◆ Work required ◆
Output the line containing "9. ordered PtSe0.25S0.75", then every remaining line of the entries below, exactly as written and with no other text.

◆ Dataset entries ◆
━━━━━━━━━━━━━━━━

1. TlReO4 in Pnma: DFT-r2SCAN ΔEf -1.64 eV per atom
2. Cs2CaSnO4 in No. 62: DFT-r2SCAN density 4.65 g/cm³, energy relative to competing phases 46 meV atom⁻¹, atomisation energy per atom 4.33 eV per atom
3. MgB4O7 (magnesium tetraborate) in No. 148, gap: G0W0: the Bethe-Salpeter equation (on r²SCAN's bands) BSE binding energy of the lowest singlet exciton 1.260 eV, E(first bright exciton) − E(S1) 0.000 meV, energy of the first non-dark singlet exciton relative to the lowest singlet 0.000 meV, total oscillator strength per unit volume of the lowest-energy bright exciton 0.47 per nm³, oscillator strength f of the lowest-energy bright exciton, maximized over light polarization 0.7 per nm³, exciton singlet–triplet splitting 351.0 meV
4. KSH (potassium hydrogen sulfide) in No. 160: r²SCAN+rVV10 density 1.79 g/cm³, energy relative to competing phases -171 meV atom⁻¹, atomisation energy per atom 3.03 eV per atom; vs observed: KSH (rhombohedral, R-3m): density 1.69 g/cm³ (directly measured, not from X-rays)
5. BaAl(BO3)F2 in P-62c: DFT-r2SCAN optical dielectric constant 2.67, frequency of the lowest Γ-point optical mode 80 cm^-1, maximum zone-center phonon frequency with LO-TO splitting 1384 cm^-1
6. InGeTe3 in R-3: r²SCAN+rVV10 calculated band-gap energy 0.87 eV
7. NaAuO2 (sodium aurate) in No. 63: DFT-r2SCAN highest hole effective mass in any crystal direction 4.47 m0, splitting between the top two valence bands at the VBM 0.18 eV, minimum energy separation to the next conduction band for states near the CBM 0.00 eV, minimum splitting between the top two valence bands near the VBM 0.01 eV, abs(Ec↑ − Ec↓) 0.00 eV, depth of the highest opposite-spin valence state below the valence band maximum 0.00 eV
8. La2Yb in No. 71: DFT-r2SCAN density 6.91 g/cm³, atomisation energy per atom 3.27 eV per atom, Fermi-level density of states 1.86 per eV per atom
9. ordered PtSe0.25S0.75 in No. 121, temperature: 300: Boltzmann equation in PET-MAD, on a structure that the potential relaxed and DFT didn't relative weight of the Wigner coherence term in κ_lat at 300 K (BTE with an ML interatomic potential) 0.0 %, relative contribution of four-phonon processes to the scattering of heat-carrying modes at 300 K, from the Boltzmann transport equation with a machine-learned potential 9 %, phonon mean-free-path at a normalised accumulated thermal conductivity of 0.5 at 300 K (Peierls–Boltzmann equation, ML interatomic potential) 182.0 nm
10. MgCdGeSe4 in Pnma: DFT-r2SCAN static dielectric constant ε0 12.6
11. LaCo3O6 in C2/m: r²SCAN+U mean atomic volume 11.6 A^3/atom
12. K2BeSnSb2 in No. 160: DFT-r2SCAN mean atomic volume 32.1 A^3/atom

━━━━━━━━━━━━━━━━

◆ Solved problem ◆
9. ordered PtSe0.25S0.75 in No. 121, temperature: 300: Boltzmann equation in PET-MAD, on a structure that the potential relaxed and DFT didn't relative weight of the Wigner coherence term in κ_lat at 300 K (BTE with an ML interatomic potential) 0.0 %, relative contribution of four-phonon processes to the scattering of heat-carrying modes at 300 K, from the Boltzmann transport equation with a machine-learned potential 9 %, phonon mean-free-path at a normalised accumulated thermal conductivity of 0.5 at 300 K (Peierls–Boltzmann equation, ML interatomic potential) 182.0 nm
10. MgCdGeSe4 in Pnma: DFT-r2SCAN static dielectric constant ε0 12.6
11. LaCo3O6 in C2/m: r²SCAN+U mean atomic volume 11.6 A^3/atom
12. K2BeSnSb2 in No. 160: DFT-r2SCAN mean atomic volume 32.1 A^3/atom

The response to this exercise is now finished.